| Assigned task |
If a line in the entries below includes the string "r²SCAN", copy it out.

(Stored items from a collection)
--*--

With HSE06 ΔSCF on r2SCAN geometries, we obtain for interstitial H next to interstitial O in InGaZnO4 in P2/m (Ga and Zn ordered in rows, charge -1, atom: O with 1 H at 0.96 Å, 1 Ga at 1.92 Å, 2 Zn at 1.93 to 1.94 Å and 3 O at 2.35 to 2.40 Å, part of the defect) (remark: such values missed their lab check) an O 1s BE shift referenced to the mean over O sites in the pristine host of 0.19 eV.
Calculations on an O atom (neighbours In at 2.13 Å (which has 6 O), In at 2.25 Å (5 O), In at 2.28 Å (6 O), In at 2.30 Å (6 O)) in In-Ga-Zn oxide (amorphous, 5:1:3 metal atomic ratio) (defect-free, melt-quenched sample 2) with HSE06 ΔSCF on r2SCAN geometries (remark: not checked against measurements; a learned potential made the glass) yield an O 1s chemical shift in binding energy, referenced to the average of all O sites in the defect-free film of -0.59 eV.
With RPBE ΔSCF on r2SCAN+rVV10 geometries, we obtain for an O atom (bonded to C, and to Ir of the surface) of intact adsorbed CoCp(CO)2 on bare Ir(111) (coverage 0.98 per nm²) (remark: not checked against measurements; partly dissociated, with a bond stretched by over 18%; at best metastable, as a reacted form is lower) a core-level O 1s binding-energy shift (relative to O bonded to C in gaseous CoCp(CO)2, after adding the adsorbate-free surface's work function) of -3.07 eV.
With r2SCAN ΔSCF, we obtain for an O atom (of a hydroxyl; neighbours Zn at 1.98 Å (which has 5 O), Ga at 2.02 Å (5 O); H at 0.964 Å; 0.96 Å from the defect) at interstitial H (charge -1; as a hydroxyl; nearest metals Zn at 2.5 Å, Ga at 2.5 Å, In at 2.6 Å, Zn at 2.6 Å and Zn at 2.9 Å) in In-Ga-Zn oxide (amorphous, 1:3:6 metal atomic ratio) (remark: a learned potential made the glass; metals trap two of the electrons, and in HSE06 such forms are almost never as stable as charge +1; includes a lasting rearrangement of the glass; without the cell's charged background, about 0.2 eV higher per unit of positive charge) an O 1s chemical shift in binding energy, referenced to the average of all O sites in the defect-free film of 0.55 eV.

Simulation summary

[r²SCAN] D019 Ti3In: color coordinate difference a* − b* = 1.5
[r²SCAN+rVV10] BaSnS2 (#14): heat of formation = -1.53 eV per atom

--*--

| Response area |
[r²SCAN] D019 Ti3In: color coordinate difference a* − b* = 1.5
[r²SCAN+rVV10] BaSnS2 (#14): heat of formation = -1.53 eV per atom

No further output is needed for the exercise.